_Work instruction_
Lines after the one containing "monoclinic BaH4O2Br2 &" are to be omitted; print exactly each line from the start of the records up to and including it.

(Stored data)
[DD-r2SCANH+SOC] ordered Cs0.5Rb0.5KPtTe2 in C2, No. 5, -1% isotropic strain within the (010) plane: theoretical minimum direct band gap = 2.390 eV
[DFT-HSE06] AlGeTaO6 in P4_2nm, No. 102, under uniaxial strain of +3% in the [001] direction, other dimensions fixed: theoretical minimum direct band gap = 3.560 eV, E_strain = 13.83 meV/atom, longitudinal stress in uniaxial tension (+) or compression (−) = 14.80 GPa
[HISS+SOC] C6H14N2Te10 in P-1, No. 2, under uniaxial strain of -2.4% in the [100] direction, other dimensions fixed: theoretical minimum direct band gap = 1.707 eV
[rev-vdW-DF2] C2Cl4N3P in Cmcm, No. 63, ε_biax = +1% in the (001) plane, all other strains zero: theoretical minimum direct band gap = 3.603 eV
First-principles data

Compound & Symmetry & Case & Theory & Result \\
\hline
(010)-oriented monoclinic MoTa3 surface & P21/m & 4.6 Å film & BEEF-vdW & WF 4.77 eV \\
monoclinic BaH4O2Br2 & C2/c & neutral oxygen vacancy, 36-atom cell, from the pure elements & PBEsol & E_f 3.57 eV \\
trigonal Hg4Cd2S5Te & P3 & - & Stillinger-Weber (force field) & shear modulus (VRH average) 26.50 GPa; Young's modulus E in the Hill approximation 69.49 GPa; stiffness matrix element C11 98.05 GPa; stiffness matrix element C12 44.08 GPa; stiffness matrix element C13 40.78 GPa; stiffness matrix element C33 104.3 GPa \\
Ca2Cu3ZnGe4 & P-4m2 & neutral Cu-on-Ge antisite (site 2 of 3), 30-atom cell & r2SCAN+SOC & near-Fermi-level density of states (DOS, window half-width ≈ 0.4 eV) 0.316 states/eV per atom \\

_Expected answer_
[DD-r2SCANH+SOC] ordered Cs0.5Rb0.5KPtTe2 in C2, No. 5, -1% isotropic strain within the (010) plane: theoretical minimum direct band gap = 2.390 eV
[DFT-HSE06] AlGeTaO6 in P4_2nm, No. 102, under uniaxial strain of +3% in the [001] direction, other dimensions fixed: theoretical minimum direct band gap = 3.560 eV, E_strain = 13.83 meV/atom, longitudinal stress in uniaxial tension (+) or compression (−) = 14.80 GPa
[HISS+SOC] C6H14N2Te10 in P-1, No. 2, under uniaxial strain of -2.4% in the [100] direction, other dimensions fixed: theoretical minimum direct band gap = 1.707 eV
[rev-vdW-DF2] C2Cl4N3P in Cmcm, No. 63, ε_biax = +1% in the (001) plane, all other strains zero: theoretical minimum direct band gap = 3.603 eV
First-principles data

Compound & Symmetry & Case & Theory & Result \\
\hline
(010)-oriented monoclinic MoTa3 surface & P21/m & 4.6 Å film & BEEF-vdW & WF 4.77 eV \\
monoclinic BaH4O2Br2 & C2/c & neutral oxygen vacancy, 36-atom cell, from the pure elements & PBEsol & E_f 3.57 eV \\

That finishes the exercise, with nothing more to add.